> WHAT THE TASK REQUIRES
Everything from the first line of the material below through the line containing "N 2.647 -0.002 -8.857" must be retyped exactly, and nothing past it.

> DATA FOR REVIEW
Ti -5.483 -0.002 -15.034
Ti -5.592 -2.924 -14.737
Si 2.217 -0.002 -14.742
Ti -5.591 2.921 -14.736
Si -2.42 -2.921 -14.393
Si -2.328 -0.002 -14.393
Si 5.172 -0.001 -14.359
Si -2.419 2.918 -14.392
N -2.431 -1.453 -13.453
N -2.432 1.449 -13.453
N -5.274 -0.003 -13.012
N 2.355 -0.003 -13.015
N -5.38 -2.979 -12.837
N -5.378 2.972 -12.838
Si 2.362 -1.471 -12.083
Si 2.362 1.466 -12.083
Si -5.194 -4.447 -12.002
Si -5.285 -1.451 -12.025
Si -5.286 1.445 -12.025
Si -5.195 4.44 -12.002
Si -2.23 -4.39 -11.71
Si -2.268 -1.46 -11.703
Si -2.268 1.456 -11.703
Si -2.23 4.385 -11.71
Si 5.373 -1.43 -11.644
Si 5.372 1.426 -11.644
N -1.418 -2.921 -11.259
N -1.431 -0.002 -11.255
N -1.419 2.916 -11.259
N -6.744 -1.5 -11.063
N -6.745 1.496 -11.063
N -3.818 -4.404 -10.989
N -3.866 -1.465 -11.021
N 0.963 -1.462 -11.047
N 3.739 -1.505 -11.041
N 6.079 -0.002 -11.008
N -3.866 1.457 -11.021
N 0.963 1.458 -11.047
N 3.739 1.499 -11.04
N -3.818 4.397 -10.989
N -6.654 -4.629 -10.93
N -6.655 4.623 -10.931
Si -7.53 -0.002 -10.576
Si -7.561 -2.979 -10.523
Si 0.173 -2.925 -10.532
Si 0.159 -0.002 -10.534
Si 0.172 2.921 -10.532
Si -7.56 2.978 -10.525
Si -4.004 -4.382 -9.27
Si -4.049 -1.464 -9.298
Si 3.437 -1.467 -9.348
Si -4.049 1.46 -9.298
Si 3.438 1.463 -9.346
Si -4.004 4.377 -9.27
N -7.597 -0.001 -8.866
N 2.647 -0.002 -8.857
N -4.85 -2.935 -8.798
N -0.046 -2.923 -8.806
N 2.667 -2.937 -8.838
N -4.842 -0.002 -8.789
N -0.064 -0.001 -8.808
N -4.85 2.931 -8.798
N -0.045 2.921 -8.806
N 2.667 2.933 -8.838
N -2.435 -4.385 -8.585
N -2.47 -1.467 -8.599
N 5.002 -1.452 -8.626
N 5.002 1.448 -8.625
N -2.47 1.463 -8.599
N -2.435 4.38 -8.586
Ti -9.38 -0.003 -8.225
Si -1.633 -2.918 -8.138
Si -1.655 -0.002 -8.142
Si -1.632 2.914 -8.138
Si -6.258 -0.002 -7.787
Si 1.311 -0.001 -7.757
Si 1.326 -2.936 -7.746
Si 1.325 2.934 -7.746
N 1.395 -4.398 -6.787
N -6.265 -1.469 -6.834
N 1.396 -1.466 -6.801
N -6.266 1.467 -6.835
N 1.396 1.464 -6.801
N 1.395 4.396 -6.786
N -1.489 -2.924 -6.414
N -1.488 -0.003 -6.414
N -1.489 2.918 -6.414
N -9.076 -0.004 -6.338
Si -1.453 -1.466 -5.474
Si -1.454 1.46 -5.474
Si 1.576 -1.475 -5.068
Si 1.575 1.471 -5.068
N -5.238 -0.002 -4.653
N 2.437 -2.964 -4.598
N 2.421 -0.002 -4.576
N 2.437 2.959 -4.598
N -2.851 -1.469 -4.427
N -0.053 -1.467 -4.446
N -2.852 1.464 -4.427
N -0.053 1.46 -4.446
Si -3.652 -0.002 -3.919
Si -0.382 -1.465 -2.752
Si -0.382 1.461 -2.751
N -1.165 -0.002 -2.239
N 1.194 -1.474 -2.067
N 1.194 1.47 -2.067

> EXPECTED OUTPUT
Ti -5.483 -0.002 -15.034
Ti -5.592 -2.924 -14.737
Si 2.217 -0.002 -14.742
Ti -5.591 2.921 -14.736
Si -2.42 -2.921 -14.393
Si -2.328 -0.002 -14.393
Si 5.172 -0.001 -14.359
Si -2.419 2.918 -14.392
N -2.431 -1.453 -13.453
N -2.432 1.449 -13.453
N -5.274 -0.003 -13.012
N 2.355 -0.003 -13.015
N -5.38 -2.979 -12.837
N -5.378 2.972 -12.838
Si 2.362 -1.471 -12.083
Si 2.362 1.466 -12.083
Si -5.194 -4.447 -12.002
Si -5.285 -1.451 -12.025
Si -5.286 1.445 -12.025
Si -5.195 4.44 -12.002
Si -2.23 -4.39 -11.71
Si -2.268 -1.46 -11.703
Si -2.268 1.456 -11.703
Si -2.23 4.385 -11.71
Si 5.373 -1.43 -11.644
Si 5.372 1.426 -11.644
N -1.418 -2.921 -11.259
N -1.431 -0.002 -11.255
N -1.419 2.916 -11.259
N -6.744 -1.5 -11.063
N -6.745 1.496 -11.063
N -3.818 -4.404 -10.989
N -3.866 -1.465 -11.021
N 0.963 -1.462 -11.047
N 3.739 -1.505 -11.041
N 6.079 -0.002 -11.008
N -3.866 1.457 -11.021
N 0.963 1.458 -11.047
N 3.739 1.499 -11.04
N -3.818 4.397 -10.989
N -6.654 -4.629 -10.93
N -6.655 4.623 -10.931
Si -7.53 -0.002 -10.576
Si -7.561 -2.979 -10.523
Si 0.173 -2.925 -10.532
Si 0.159 -0.002 -10.534
Si 0.172 2.921 -10.532
Si -7.56 2.978 -10.525
Si -4.004 -4.382 -9.27
Si -4.049 -1.464 -9.298
Si 3.437 -1.467 -9.348
Si -4.049 1.46 -9.298
Si 3.438 1.463 -9.346
Si -4.004 4.377 -9.27
N -7.597 -0.001 -8.866
N 2.647 -0.002 -8.857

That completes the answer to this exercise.